The answer is a number and nothing else: the count of lines in these entries containing the word "remark".
----- RECORDS SUPPLIED
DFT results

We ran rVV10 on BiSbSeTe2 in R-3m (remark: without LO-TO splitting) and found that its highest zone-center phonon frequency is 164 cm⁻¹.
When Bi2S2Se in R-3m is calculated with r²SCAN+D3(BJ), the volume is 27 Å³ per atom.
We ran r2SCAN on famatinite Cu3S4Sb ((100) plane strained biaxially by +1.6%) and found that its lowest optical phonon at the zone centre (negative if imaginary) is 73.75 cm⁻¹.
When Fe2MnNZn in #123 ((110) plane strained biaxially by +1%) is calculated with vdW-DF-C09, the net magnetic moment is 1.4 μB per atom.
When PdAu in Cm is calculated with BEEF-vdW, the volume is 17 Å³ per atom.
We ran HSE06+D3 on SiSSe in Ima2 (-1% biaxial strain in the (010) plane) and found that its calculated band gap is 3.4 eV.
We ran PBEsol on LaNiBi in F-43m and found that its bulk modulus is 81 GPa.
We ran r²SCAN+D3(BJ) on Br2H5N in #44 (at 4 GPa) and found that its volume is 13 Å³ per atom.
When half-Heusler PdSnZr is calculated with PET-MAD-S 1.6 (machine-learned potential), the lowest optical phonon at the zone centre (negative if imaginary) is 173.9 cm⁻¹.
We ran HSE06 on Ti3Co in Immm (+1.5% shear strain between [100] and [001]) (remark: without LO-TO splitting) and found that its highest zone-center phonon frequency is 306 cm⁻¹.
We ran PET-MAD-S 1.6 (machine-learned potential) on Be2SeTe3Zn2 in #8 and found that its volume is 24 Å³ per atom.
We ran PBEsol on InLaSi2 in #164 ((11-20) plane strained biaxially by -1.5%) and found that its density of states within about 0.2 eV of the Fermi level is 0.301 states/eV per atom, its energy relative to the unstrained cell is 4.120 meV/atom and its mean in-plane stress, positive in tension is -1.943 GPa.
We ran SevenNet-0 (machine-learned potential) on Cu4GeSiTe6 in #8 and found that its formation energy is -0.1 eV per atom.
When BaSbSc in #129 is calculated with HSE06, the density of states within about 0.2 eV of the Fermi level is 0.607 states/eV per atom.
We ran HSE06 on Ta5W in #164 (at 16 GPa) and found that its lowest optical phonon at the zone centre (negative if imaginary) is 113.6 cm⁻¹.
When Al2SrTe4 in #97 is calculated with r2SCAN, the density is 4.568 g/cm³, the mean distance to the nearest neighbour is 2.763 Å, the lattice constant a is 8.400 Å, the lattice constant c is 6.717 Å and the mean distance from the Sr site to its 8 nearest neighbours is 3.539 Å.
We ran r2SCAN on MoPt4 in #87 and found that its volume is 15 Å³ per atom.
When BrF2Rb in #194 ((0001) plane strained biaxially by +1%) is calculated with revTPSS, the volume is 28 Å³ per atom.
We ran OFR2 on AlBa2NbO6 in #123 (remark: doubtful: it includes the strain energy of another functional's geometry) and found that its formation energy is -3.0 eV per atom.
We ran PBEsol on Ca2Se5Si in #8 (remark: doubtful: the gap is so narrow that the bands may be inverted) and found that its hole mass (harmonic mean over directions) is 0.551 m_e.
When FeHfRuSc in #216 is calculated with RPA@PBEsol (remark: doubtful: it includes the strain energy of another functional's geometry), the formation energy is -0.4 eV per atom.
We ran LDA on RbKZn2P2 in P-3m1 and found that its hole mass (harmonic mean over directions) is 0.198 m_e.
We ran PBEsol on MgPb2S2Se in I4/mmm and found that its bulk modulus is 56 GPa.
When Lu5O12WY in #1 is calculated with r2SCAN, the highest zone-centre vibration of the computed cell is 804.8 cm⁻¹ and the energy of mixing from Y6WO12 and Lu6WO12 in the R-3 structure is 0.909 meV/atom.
----------
OUTPUT OF THE TASK: 5